*Task brief*
Quote exactly the lines from the start of the entries to the one with "When a Pt2B(10-10)/Sc2C(0001)", both ends included.

Stored items
Surrogate-model predictions

When a Ru(0001)/Mo2B(211) junction is calculated with ML-r2SCAN+rVV10, the interfacial work of separation is 5.45 J m-2.
When Fm-3m Rh(111) on P63/mcm Y5Si3(0001) is calculated with ML-r2SCAN+rVV10, the interfacial work of separation is 4.29 J m-2.
We ran ML-r2SCAN+rVV10 on an YB6(110)/HfS3(001) junction (remark: this method failed a lab check: work of separation) and found that its interfacial work of separation is 1.1 J m-2.
We ran ML-r2SCAN+rVV10 on a NbAs(001)/Rb2PtCl6(111) junction (remark: this method failed a lab check: work of separation) and found that its interfacial work of separation is 1.61 J m-2.
When a FePt(001)/WC(10-10) junction is calculated with ML-r2SCAN+rVV10, the interfacial work of separation is 4.85 J m-2.
When a TiRe(100)/V(100) junction is calculated with ML-r2SCAN+rVV10, the interfacial work of separation is 8.88 J m-2.
When Pm-3m ScPd3(111) on Fm-3m HgF2(100) is calculated with ML-r2SCAN+rVV10 (remark: this method failed a lab check: work of separation), the interfacial work of separation is 2.92 J m-2.
When a Pt2B(10-10)/Sc2C(0001) junction is calculated with ML-r2SCAN+rVV10, the interfacial work of separation is 4.35 J m-2.
When a Cu(100)/NbSb2(20-1) junction is calculated with ML-r2SCAN+rVV10, the interfacial work of separation is 2.15 J m-2.
We ran ML-r2SCAN+rVV10 on a SrHg(111)/Ni(100) junction and found that its interfacial work of separation is 2.45 J m-2.
We ran ML-r2SCAN+rVV10 on Fd-3m LaRu2(100) on Fm-3m CoSi2(110) and found that its interfacial work of separation is 3.71 J m-2.
When a MoSe2(0001)/SrSnO3(001) junction is calculated with ML-r2SCAN+rVV10, the interfacial work of separation is 0.41 J m-2.
We ran ML-r2SCAN+rVV10 on a Ni(111)/CoGa(110) junction and found that its interfacial work of separation is 3.93 J m-2.
When Pm-3m ZrRu(100) on P4/mmm CoPt(101) is calculated with ML-r2SCAN+rVV10, the interfacial work of separation is 4.83 J m-2.
When a hexagonal YSi2(10-10)/NbIr3(100) junction is calculated with ML-r2SCAN+rVV10, the interfacial work of separation is 6.34 J m-2.
We ran ML-r2SCAN+rVV10 on a t-ZrO2(100)/Si2N2O(110) junction and found that its interfacial work of separation is 2.5 J m-2.
When R-3 ZnPdF6(0001) on R-3c NaNO3(0001) is calculated with ML-r2SCAN+rVV10, the interfacial work of separation is 0.53 J m-2.
We ran ML-r2SCAN+rVV10 on a CuTe(001)/WN(10-10) junction and found that its interfacial work of separation is 0.49 J m-2.
When R-3m MoB2(01-12) on R-3m SrCN2(01-12) is calculated with ML-r2SCAN+rVV10 (remark: this method failed a lab check: work of separation), the interfacial work of separation is 1.17 J m-2.
When Fm-3m KCl(100) on C2/m ZnV2O6(001) is calculated with ML-r2SCAN+rVV10, the interfacial work of separation is 0.27 J m-2.
We ran ML-r2SCAN+rVV10 on Pm-3m BaNbO3(100) on P-3m1 Pr2O2S(0001) (remark: this method failed a lab check: work of separation) and found that its interfacial work of separation is 1.36 J m-2.
When Fm-3m LaH2(110) on Fm-3m HoN(100) is calculated with ML-r2SCAN+rVV10 (remark: this method failed a lab check: work of separation), the interfacial work of separation is 1.13 J m-2.
When a Hf3Te2(001)/PtSi(100) junction is calculated with ML-r2SCAN+rVV10, the interfacial work of separation is 0.56 J m-2.
We ran ML-r2SCAN+rVV10 on a LaRh2(111)/NaBiO3(0001) junction (remark: this method failed a lab check: work of separation) and found that its interfacial work of separation is 4.26 J m-2.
Rough figures, taken from calculations and perturbed at random

wurtzite GaN, C_N-P_N complex by approximate HSE06 → distance of the +3/+1 level below the conduction band 3.06 eV
ferroelectric orthorhombic HfO2, C_O substitution paired with a H atom at an interstitial site by approximate HSE06 → pair binding energy for a Fermi level at the conduction band's bottom 0.23 eV
m-ZrO2, interstitial F paired with Ga occupying one Zr site at nearest-neighbour distance by approximate HSE06 → energy of the 0/-2 transition below the conduction band bottom 3.32 eV
4H-SiC, N_C-P_Si pair by approximate HSE06 → CBM-referenced depth of ε(+2/0) 1.14 eV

*Finished task*
Surrogate-model predictions

When a Ru(0001)/Mo2B(211) junction is calculated with ML-r2SCAN+rVV10, the interfacial work of separation is 5.45 J m-2.
When Fm-3m Rh(111) on P63/mcm Y5Si3(0001) is calculated with ML-r2SCAN+rVV10, the interfacial work of separation is 4.29 J m-2.
We ran ML-r2SCAN+rVV10 on an YB6(110)/HfS3(001) junction (remark: this method failed a lab check: work of separation) and found that its interfacial work of separation is 1.1 J m-2.
We ran ML-r2SCAN+rVV10 on a NbAs(001)/Rb2PtCl6(111) junction (remark: this method failed a lab check: work of separation) and found that its interfacial work of separation is 1.61 J m-2.
When a FePt(001)/WC(10-10) junction is calculated with ML-r2SCAN+rVV10, the interfacial work of separation is 4.85 J m-2.
When a TiRe(100)/V(100) junction is calculated with ML-r2SCAN+rVV10, the interfacial work of separation is 8.88 J m-2.
When Pm-3m ScPd3(111) on Fm-3m HgF2(100) is calculated with ML-r2SCAN+rVV10 (remark: this method failed a lab check: work of separation), the interfacial work of separation is 2.92 J m-2.
When a Pt2B(10-10)/Sc2C(0001) junction is calculated with ML-r2SCAN+rVV10, the interfacial work of separation is 4.35 J m-2.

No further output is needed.